Would you copy out only the lines from the one with "NbV2Ge3O12; P21/c; ML-r2SCAN;" to the end of the records, exactly as they stand?

(Dataset entries)
--*--

compound; space group; functional; remark; result
amorphous S67Ta33 oxynitride with 6% N; -; ML-r2SCAN; a learned potential made the glass; energy of formation (E_form) -2.25 eV per atom
Pd (111) bonded to KCl (110); -; ML-r²SCAN+rVV10 with HSE06 band edges; -; n-SBH 3.06 eV
NbV2Ge3O12; P21/c; ML-r2SCAN; -; ion-clamped dielectric constant 5.53
cubic GeTe (100)/cubic BaSnO3 (110), fit 2; -; ML-r²SCAN+rVV10 with HSE06 band edges; -; VBO (film − the substrate) 3.21 eV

--*--

### Task answer
NbV2Ge3O12; P21/c; ML-r2SCAN; -; ion-clamped dielectric constant 5.53
cubic GeTe (100)/cubic BaSnO3 (110), fit 2; -; ML-r²SCAN+rVV10 with HSE06 band edges; -; VBO (film − the substrate) 3.21 eV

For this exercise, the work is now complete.